**The task**
The output must be the data, printed exactly as written.

####################

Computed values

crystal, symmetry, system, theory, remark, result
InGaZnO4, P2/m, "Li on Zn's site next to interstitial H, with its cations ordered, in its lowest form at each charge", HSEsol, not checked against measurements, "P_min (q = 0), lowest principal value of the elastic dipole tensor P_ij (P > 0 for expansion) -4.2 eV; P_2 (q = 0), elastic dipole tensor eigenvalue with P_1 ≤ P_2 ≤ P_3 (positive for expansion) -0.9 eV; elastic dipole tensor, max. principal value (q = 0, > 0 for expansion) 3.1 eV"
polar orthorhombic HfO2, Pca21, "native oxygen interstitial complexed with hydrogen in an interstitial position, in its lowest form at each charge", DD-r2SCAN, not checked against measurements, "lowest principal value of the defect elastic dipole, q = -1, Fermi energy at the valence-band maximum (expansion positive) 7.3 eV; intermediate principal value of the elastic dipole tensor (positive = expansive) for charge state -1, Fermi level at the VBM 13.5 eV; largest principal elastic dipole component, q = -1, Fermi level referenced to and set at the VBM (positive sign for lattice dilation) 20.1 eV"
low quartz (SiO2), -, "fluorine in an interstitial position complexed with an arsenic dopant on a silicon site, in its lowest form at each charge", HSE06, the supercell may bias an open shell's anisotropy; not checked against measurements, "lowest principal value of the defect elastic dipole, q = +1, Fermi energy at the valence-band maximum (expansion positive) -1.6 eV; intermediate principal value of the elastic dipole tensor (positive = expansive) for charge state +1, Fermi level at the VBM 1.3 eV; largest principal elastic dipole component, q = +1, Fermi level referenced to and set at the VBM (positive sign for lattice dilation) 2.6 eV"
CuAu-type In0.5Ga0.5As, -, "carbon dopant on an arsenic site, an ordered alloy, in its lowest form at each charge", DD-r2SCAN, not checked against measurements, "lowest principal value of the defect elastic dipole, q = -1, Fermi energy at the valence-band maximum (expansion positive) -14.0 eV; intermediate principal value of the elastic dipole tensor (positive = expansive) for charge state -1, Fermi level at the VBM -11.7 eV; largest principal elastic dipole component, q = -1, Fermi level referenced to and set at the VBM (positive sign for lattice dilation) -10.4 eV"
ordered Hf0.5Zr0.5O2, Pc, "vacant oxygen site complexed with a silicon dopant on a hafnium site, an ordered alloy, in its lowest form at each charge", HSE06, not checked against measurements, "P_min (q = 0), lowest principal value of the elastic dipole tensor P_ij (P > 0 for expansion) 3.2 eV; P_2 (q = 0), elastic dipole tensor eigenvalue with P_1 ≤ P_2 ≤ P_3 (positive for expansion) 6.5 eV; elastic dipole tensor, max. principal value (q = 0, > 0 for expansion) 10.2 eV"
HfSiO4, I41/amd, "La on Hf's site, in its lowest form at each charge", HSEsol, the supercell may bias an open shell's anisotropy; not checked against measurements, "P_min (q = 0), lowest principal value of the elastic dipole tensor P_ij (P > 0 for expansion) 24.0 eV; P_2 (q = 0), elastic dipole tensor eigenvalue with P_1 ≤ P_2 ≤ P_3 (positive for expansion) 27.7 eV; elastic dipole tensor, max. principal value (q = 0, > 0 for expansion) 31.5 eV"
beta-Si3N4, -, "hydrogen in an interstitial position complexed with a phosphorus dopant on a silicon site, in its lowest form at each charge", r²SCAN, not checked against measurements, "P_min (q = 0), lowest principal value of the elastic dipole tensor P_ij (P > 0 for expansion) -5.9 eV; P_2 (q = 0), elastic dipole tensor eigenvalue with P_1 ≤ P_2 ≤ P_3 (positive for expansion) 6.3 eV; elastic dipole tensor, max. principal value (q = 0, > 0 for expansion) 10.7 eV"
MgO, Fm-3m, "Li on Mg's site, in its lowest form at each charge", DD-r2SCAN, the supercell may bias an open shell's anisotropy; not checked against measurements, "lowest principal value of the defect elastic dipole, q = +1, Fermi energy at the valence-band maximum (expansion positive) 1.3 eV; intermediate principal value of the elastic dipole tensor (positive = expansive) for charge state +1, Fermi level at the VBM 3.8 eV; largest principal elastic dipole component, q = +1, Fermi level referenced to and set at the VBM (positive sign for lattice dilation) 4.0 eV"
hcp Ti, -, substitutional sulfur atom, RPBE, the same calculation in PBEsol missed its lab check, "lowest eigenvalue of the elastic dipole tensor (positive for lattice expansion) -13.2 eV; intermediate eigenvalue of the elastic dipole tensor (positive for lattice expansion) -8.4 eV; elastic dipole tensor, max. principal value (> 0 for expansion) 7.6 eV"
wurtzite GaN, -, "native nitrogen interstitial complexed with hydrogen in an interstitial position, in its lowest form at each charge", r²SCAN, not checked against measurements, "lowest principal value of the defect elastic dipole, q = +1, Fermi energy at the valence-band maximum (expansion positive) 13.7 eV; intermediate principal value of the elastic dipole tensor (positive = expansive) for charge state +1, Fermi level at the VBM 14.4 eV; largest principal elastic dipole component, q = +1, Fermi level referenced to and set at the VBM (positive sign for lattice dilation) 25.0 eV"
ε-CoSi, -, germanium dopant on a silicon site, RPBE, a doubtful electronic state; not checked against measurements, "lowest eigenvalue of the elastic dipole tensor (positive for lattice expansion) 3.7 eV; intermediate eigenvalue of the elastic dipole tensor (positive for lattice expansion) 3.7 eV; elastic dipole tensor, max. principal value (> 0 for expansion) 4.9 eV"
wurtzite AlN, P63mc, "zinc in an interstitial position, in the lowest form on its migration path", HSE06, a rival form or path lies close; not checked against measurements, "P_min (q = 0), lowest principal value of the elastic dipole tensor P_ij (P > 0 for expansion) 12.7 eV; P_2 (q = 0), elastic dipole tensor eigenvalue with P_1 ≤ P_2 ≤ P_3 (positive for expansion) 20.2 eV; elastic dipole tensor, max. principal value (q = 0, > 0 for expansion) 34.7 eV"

####################

**Completed exercise**
Computed values

crystal, symmetry, system, theory, remark, result
InGaZnO4, P2/m, "Li on Zn's site next to interstitial H, with its cations ordered, in its lowest form at each charge", HSEsol, not checked against measurements, "P_min (q = 0), lowest principal value of the elastic dipole tensor P_ij (P > 0 for expansion) -4.2 eV; P_2 (q = 0), elastic dipole tensor eigenvalue with P_1 ≤ P_2 ≤ P_3 (positive for expansion) -0.9 eV; elastic dipole tensor, max. principal value (q = 0, > 0 for expansion) 3.1 eV"
polar orthorhombic HfO2, Pca21, "native oxygen interstitial complexed with hydrogen in an interstitial position, in its lowest form at each charge", DD-r2SCAN, not checked against measurements, "lowest principal value of the defect elastic dipole, q = -1, Fermi energy at the valence-band maximum (expansion positive) 7.3 eV; intermediate principal value of the elastic dipole tensor (positive = expansive) for charge state -1, Fermi level at the VBM 13.5 eV; largest principal elastic dipole component, q = -1, Fermi level referenced to and set at the VBM (positive sign for lattice dilation) 20.1 eV"
low quartz (SiO2), -, "fluorine in an interstitial position complexed with an arsenic dopant on a silicon site, in its lowest form at each charge", HSE06, the supercell may bias an open shell's anisotropy; not checked against measurements, "lowest principal value of the defect elastic dipole, q = +1, Fermi energy at the valence-band maximum (expansion positive) -1.6 eV; intermediate principal value of the elastic dipole tensor (positive = expansive) for charge state +1, Fermi level at the VBM 1.3 eV; largest principal elastic dipole component, q = +1, Fermi level referenced to and set at the VBM (positive sign for lattice dilation) 2.6 eV"
CuAu-type In0.5Ga0.5As, -, "carbon dopant on an arsenic site, an ordered alloy, in its lowest form at each charge", DD-r2SCAN, not checked against measurements, "lowest principal value of the defect elastic dipole, q = -1, Fermi energy at the valence-band maximum (expansion positive) -14.0 eV; intermediate principal value of the elastic dipole tensor (positive = expansive) for charge state -1, Fermi level at the VBM -11.7 eV; largest principal elastic dipole component, q = -1, Fermi level referenced to and set at the VBM (positive sign for lattice dilation) -10.4 eV"
ordered Hf0.5Zr0.5O2, Pc, "vacant oxygen site complexed with a silicon dopant on a hafnium site, an ordered alloy, in its lowest form at each charge", HSE06, not checked against measurements, "P_min (q = 0), lowest principal value of the elastic dipole tensor P_ij (P > 0 for expansion) 3.2 eV; P_2 (q = 0), elastic dipole tensor eigenvalue with P_1 ≤ P_2 ≤ P_3 (positive for expansion) 6.5 eV; elastic dipole tensor, max. principal value (q = 0, > 0 for expansion) 10.2 eV"
HfSiO4, I41/amd, "La on Hf's site, in its lowest form at each charge", HSEsol, the supercell may bias an open shell's anisotropy; not checked against measurements, "P_min (q = 0), lowest principal value of the elastic dipole tensor P_ij (P > 0 for expansion) 24.0 eV; P_2 (q = 0), elastic dipole tensor eigenvalue with P_1 ≤ P_2 ≤ P_3 (positive for expansion) 27.7 eV; elastic dipole tensor, max. principal value (q = 0, > 0 for expansion) 31.5 eV"
beta-Si3N4, -, "hydrogen in an interstitial position complexed with a phosphorus dopant on a silicon site, in its lowest form at each charge", r²SCAN, not checked against measurements, "P_min (q = 0), lowest principal value of the elastic dipole tensor P_ij (P > 0 for expansion) -5.9 eV; P_2 (q = 0), elastic dipole tensor eigenvalue with P_1 ≤ P_2 ≤ P_3 (positive for expansion) 6.3 eV; elastic dipole tensor, max. principal value (q = 0, > 0 for expansion) 10.7 eV"
MgO, Fm-3m, "Li on Mg's site, in its lowest form at each charge", DD-r2SCAN, the supercell may bias an open shell's anisotropy; not checked against measurements, "lowest principal value of the defect elastic dipole, q = +1, Fermi energy at the valence-band maximum (expansion positive) 1.3 eV; intermediate principal value of the elastic dipole tensor (positive = expansive) for charge state +1, Fermi level at the VBM 3.8 eV; largest principal elastic dipole component, q = +1, Fermi level referenced to and set at the VBM (positive sign for lattice dilation) 4.0 eV"
hcp Ti, -, substitutional sulfur atom, RPBE, the same calculation in PBEsol missed its lab check, "lowest eigenvalue of the elastic dipole tensor (positive for lattice expansion) -13.2 eV; intermediate eigenvalue of the elastic dipole tensor (positive for lattice expansion) -8.4 eV; elastic dipole tensor, max. principal value (> 0 for expansion) 7.6 eV"
wurtzite GaN, -, "native nitrogen interstitial complexed with hydrogen in an interstitial position, in its lowest form at each charge", r²SCAN, not checked against measurements, "lowest principal value of the defect elastic dipole, q = +1, Fermi energy at the valence-band maximum (expansion positive) 13.7 eV; intermediate principal value of the elastic dipole tensor (positive = expansive) for charge state +1, Fermi level at the VBM 14.4 eV; largest principal elastic dipole component, q = +1, Fermi level referenced to and set at the VBM (positive sign for lattice dilation) 25.0 eV"
ε-CoSi, -, germanium dopant on a silicon site, RPBE, a doubtful electronic state; not checked against measurements, "lowest eigenvalue of the elastic dipole tensor (positive for lattice expansion) 3.7 eV; intermediate eigenvalue of the elastic dipole tensor (positive for lattice expansion) 3.7 eV; elastic dipole tensor, max. principal value (> 0 for expansion) 4.9 eV"
wurtzite AlN, P63mc, "zinc in an interstitial position, in the lowest form on its migration path", HSE06, a rival form or path lies close; not checked against measurements, "P_min (q = 0), lowest principal value of the elastic dipole tensor P_ij (P > 0 for expansion) 12.7 eV; P_2 (q = 0), elastic dipole tensor eigenvalue with P_1 ≤ P_2 ≤ P_3 (positive for expansion) 20.2 eV; elastic dipole tensor, max. principal value (q = 0, > 0 for expansion) 34.7 eV"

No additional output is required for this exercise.